== PROBLEM REQUIREMENTS ==
Among the entries below, how many lines hold "surface"? Reply with the number only.

________________________________________

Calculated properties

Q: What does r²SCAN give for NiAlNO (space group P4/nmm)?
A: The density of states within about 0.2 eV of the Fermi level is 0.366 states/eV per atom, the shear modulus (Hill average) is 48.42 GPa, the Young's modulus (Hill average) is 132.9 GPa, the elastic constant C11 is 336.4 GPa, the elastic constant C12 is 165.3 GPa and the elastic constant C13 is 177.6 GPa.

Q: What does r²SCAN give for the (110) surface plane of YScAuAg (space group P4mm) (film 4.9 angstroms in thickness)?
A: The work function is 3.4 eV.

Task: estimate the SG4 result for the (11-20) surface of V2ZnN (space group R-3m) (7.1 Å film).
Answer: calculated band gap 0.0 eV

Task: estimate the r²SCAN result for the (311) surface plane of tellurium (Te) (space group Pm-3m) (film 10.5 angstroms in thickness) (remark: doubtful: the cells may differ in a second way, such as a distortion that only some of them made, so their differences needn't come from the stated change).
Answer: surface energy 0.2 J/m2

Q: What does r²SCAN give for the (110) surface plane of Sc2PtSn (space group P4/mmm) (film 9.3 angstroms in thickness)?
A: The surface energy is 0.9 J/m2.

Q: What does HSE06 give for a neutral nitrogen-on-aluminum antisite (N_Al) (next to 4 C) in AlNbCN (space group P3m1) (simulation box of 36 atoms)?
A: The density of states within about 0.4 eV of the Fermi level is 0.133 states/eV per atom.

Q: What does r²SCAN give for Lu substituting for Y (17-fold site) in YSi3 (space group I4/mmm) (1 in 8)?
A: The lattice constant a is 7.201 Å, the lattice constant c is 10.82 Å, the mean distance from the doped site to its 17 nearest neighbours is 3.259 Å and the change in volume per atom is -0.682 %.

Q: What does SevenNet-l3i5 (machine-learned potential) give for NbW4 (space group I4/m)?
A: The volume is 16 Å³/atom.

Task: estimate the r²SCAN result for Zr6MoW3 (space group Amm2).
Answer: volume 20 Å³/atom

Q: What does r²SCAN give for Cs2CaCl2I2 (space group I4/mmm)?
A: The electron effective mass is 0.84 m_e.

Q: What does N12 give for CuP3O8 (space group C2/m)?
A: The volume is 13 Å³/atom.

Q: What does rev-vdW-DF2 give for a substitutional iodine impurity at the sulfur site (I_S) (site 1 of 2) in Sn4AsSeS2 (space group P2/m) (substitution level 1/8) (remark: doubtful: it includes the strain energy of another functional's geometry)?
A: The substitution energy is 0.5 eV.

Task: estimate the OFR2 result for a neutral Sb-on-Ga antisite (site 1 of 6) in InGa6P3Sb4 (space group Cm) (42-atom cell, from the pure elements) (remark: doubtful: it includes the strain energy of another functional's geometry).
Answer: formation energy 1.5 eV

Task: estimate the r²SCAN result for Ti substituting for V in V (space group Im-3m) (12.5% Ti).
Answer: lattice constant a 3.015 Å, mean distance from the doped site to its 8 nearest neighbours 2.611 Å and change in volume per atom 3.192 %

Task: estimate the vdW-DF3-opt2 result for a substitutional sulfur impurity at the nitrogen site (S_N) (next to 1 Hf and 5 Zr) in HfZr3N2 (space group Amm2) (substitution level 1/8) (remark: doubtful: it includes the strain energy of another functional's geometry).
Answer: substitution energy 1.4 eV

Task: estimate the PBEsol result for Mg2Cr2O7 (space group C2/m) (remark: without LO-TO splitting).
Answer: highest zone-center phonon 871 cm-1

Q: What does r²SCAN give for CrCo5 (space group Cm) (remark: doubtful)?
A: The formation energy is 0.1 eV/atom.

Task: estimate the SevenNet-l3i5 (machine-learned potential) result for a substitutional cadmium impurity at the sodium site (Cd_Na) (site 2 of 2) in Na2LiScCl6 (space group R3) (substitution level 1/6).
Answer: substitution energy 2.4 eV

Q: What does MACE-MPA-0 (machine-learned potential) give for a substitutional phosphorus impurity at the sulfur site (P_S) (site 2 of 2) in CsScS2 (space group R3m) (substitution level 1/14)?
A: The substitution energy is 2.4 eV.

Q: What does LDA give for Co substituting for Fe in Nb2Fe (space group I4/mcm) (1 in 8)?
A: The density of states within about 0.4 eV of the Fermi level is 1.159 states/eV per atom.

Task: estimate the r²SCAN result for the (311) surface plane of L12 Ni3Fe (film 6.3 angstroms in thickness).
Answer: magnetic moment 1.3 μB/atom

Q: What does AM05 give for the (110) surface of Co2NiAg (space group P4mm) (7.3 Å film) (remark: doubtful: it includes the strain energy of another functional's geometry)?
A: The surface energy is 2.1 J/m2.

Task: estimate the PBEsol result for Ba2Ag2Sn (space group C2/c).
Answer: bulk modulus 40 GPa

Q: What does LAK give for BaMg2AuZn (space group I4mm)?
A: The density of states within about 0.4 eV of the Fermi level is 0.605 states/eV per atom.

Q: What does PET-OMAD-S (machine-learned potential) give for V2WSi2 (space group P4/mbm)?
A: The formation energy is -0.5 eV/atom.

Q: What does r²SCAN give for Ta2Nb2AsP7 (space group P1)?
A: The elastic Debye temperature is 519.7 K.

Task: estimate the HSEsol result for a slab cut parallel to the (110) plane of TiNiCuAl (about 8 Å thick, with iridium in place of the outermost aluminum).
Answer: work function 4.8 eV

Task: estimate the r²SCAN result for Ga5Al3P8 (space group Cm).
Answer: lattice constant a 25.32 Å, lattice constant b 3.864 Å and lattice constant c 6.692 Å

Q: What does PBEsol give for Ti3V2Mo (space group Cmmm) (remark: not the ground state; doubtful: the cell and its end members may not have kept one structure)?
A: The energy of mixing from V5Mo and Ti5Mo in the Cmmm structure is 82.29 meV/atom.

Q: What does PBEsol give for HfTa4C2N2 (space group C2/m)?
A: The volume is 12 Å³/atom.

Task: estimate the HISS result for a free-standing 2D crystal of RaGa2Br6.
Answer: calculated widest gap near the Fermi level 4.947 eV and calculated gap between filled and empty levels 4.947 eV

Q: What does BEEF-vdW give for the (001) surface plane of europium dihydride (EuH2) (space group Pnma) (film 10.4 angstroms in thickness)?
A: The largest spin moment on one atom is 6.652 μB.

________________________________________

== OUTPUT OF THE TASK ==
10